_TASK PROMPT_
Take the material below and restate it word for word, stopping after the line in which "TaNb₂Ru₉ (P3̄m1) by" occurs.

_EXCERPTED DATA_

╭──

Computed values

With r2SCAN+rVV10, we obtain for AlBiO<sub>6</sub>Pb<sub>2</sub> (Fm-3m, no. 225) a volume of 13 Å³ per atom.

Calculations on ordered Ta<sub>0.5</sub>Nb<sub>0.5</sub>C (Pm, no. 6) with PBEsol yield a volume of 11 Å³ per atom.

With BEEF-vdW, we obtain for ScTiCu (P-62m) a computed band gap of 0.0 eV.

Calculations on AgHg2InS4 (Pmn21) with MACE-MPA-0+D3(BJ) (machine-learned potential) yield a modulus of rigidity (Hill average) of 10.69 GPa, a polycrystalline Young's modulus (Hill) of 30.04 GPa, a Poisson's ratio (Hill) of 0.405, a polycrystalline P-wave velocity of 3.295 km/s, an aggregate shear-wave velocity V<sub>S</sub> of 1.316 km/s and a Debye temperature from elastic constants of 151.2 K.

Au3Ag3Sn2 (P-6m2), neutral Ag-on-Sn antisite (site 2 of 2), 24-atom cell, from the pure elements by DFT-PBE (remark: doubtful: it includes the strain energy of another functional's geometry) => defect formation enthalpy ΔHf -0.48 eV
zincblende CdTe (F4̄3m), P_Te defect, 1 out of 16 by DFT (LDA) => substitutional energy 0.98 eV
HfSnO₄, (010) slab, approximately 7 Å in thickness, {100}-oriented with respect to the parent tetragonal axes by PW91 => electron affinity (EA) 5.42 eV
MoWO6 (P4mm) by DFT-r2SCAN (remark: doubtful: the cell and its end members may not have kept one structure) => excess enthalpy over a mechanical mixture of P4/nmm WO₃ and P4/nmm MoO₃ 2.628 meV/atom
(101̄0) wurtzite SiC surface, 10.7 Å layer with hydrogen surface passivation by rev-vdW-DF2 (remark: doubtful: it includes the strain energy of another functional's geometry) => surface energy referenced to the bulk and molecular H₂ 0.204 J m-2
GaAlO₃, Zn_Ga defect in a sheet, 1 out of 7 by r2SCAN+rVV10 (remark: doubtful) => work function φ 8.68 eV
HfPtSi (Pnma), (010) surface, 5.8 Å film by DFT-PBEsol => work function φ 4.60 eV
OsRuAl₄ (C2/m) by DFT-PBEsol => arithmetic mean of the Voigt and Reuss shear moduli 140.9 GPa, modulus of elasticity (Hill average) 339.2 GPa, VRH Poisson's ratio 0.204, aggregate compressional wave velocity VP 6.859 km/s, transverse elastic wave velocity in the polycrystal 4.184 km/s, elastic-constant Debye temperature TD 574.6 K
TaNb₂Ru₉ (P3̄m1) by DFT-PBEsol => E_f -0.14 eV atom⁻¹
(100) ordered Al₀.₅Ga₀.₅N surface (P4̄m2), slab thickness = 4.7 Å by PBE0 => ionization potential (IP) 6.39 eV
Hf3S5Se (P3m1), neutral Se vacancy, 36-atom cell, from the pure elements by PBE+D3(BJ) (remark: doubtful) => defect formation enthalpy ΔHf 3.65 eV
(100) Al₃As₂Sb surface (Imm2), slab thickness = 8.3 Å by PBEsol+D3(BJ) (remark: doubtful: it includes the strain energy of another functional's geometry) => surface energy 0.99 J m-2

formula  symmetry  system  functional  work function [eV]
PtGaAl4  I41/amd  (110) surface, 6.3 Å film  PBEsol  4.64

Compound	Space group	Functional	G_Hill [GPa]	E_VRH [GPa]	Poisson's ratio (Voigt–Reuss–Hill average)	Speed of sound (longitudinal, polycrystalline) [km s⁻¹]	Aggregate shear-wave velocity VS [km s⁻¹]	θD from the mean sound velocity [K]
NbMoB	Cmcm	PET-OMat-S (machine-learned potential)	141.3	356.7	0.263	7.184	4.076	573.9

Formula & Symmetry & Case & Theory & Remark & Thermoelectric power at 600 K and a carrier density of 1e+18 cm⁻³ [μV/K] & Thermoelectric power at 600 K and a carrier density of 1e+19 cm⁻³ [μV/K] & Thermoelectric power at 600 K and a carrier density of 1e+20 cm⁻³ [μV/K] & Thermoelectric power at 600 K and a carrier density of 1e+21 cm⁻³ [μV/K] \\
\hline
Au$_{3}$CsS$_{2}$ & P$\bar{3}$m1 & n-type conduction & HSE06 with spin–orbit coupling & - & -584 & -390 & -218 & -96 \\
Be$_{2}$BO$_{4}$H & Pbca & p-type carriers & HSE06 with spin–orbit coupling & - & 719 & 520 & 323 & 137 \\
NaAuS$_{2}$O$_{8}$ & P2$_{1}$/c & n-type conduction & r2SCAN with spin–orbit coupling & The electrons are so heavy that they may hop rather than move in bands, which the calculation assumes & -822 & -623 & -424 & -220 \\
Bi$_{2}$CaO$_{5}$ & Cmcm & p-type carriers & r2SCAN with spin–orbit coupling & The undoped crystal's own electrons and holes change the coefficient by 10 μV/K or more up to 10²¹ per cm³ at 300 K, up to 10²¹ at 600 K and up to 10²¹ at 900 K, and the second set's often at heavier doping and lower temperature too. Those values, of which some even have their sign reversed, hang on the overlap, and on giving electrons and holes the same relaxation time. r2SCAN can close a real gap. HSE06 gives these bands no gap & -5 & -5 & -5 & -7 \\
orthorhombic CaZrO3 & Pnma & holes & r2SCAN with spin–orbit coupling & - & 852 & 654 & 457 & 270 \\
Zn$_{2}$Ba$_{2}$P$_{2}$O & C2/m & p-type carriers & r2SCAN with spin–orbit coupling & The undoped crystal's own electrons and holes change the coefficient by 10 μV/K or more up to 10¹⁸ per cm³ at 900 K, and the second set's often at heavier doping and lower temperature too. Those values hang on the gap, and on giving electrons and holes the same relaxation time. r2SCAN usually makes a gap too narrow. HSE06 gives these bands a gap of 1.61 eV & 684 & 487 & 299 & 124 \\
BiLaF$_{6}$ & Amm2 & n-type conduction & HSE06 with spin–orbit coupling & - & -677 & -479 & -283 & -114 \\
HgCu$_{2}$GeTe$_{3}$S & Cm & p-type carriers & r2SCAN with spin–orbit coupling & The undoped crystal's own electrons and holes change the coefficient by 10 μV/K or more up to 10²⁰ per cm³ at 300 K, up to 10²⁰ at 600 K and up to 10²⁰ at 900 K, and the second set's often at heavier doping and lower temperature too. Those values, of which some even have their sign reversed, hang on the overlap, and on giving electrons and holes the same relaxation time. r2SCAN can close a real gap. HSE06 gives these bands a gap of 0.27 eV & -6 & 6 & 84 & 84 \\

╰──

_TASK SOLUTION_
Computed values

With r2SCAN+rVV10, we obtain for AlBiO<sub>6</sub>Pb<sub>2</sub> (Fm-3m, no. 225) a volume of 13 Å³ per atom.

Calculations on ordered Ta<sub>0.5</sub>Nb<sub>0.5</sub>C (Pm, no. 6) with PBEsol yield a volume of 11 Å³ per atom.

With BEEF-vdW, we obtain for ScTiCu (P-62m) a computed band gap of 0.0 eV.

Calculations on AgHg2InS4 (Pmn21) with MACE-MPA-0+D3(BJ) (machine-learned potential) yield a modulus of rigidity (Hill average) of 10.69 GPa, a polycrystalline Young's modulus (Hill) of 30.04 GPa, a Poisson's ratio (Hill) of 0.405, a polycrystalline P-wave velocity of 3.295 km/s, an aggregate shear-wave velocity V<sub>S</sub> of 1.316 km/s and a Debye temperature from elastic constants of 151.2 K.

Au3Ag3Sn2 (P-6m2), neutral Ag-on-Sn antisite (site 2 of 2), 24-atom cell, from the pure elements by DFT-PBE (remark: doubtful: it includes the strain energy of another functional's geometry) => defect formation enthalpy ΔHf -0.48 eV
zincblende CdTe (F4̄3m), P_Te defect, 1 out of 16 by DFT (LDA) => substitutional energy 0.98 eV
HfSnO₄, (010) slab, approximately 7 Å in thickness, {100}-oriented with respect to the parent tetragonal axes by PW91 => electron affinity (EA) 5.42 eV
MoWO6 (P4mm) by DFT-r2SCAN (remark: doubtful: the cell and its end members may not have kept one structure) => excess enthalpy over a mechanical mixture of P4/nmm WO₃ and P4/nmm MoO₃ 2.628 meV/atom
(101̄0) wurtzite SiC surface, 10.7 Å layer with hydrogen surface passivation by rev-vdW-DF2 (remark: doubtful: it includes the strain energy of another functional's geometry) => surface energy referenced to the bulk and molecular H₂ 0.204 J m-2
GaAlO₃, Zn_Ga defect in a sheet, 1 out of 7 by r2SCAN+rVV10 (remark: doubtful) => work function φ 8.68 eV
HfPtSi (Pnma), (010) surface, 5.8 Å film by DFT-PBEsol => work function φ 4.60 eV
OsRuAl₄ (C2/m) by DFT-PBEsol => arithmetic mean of the Voigt and Reuss shear moduli 140.9 GPa, modulus of elasticity (Hill average) 339.2 GPa, VRH Poisson's ratio 0.204, aggregate compressional wave velocity VP 6.859 km/s, transverse elastic wave velocity in the polycrystal 4.184 km/s, elastic-constant Debye temperature TD 574.6 K
TaNb₂Ru₉ (P3̄m1) by DFT-PBEsol => E_f -0.14 eV atom⁻¹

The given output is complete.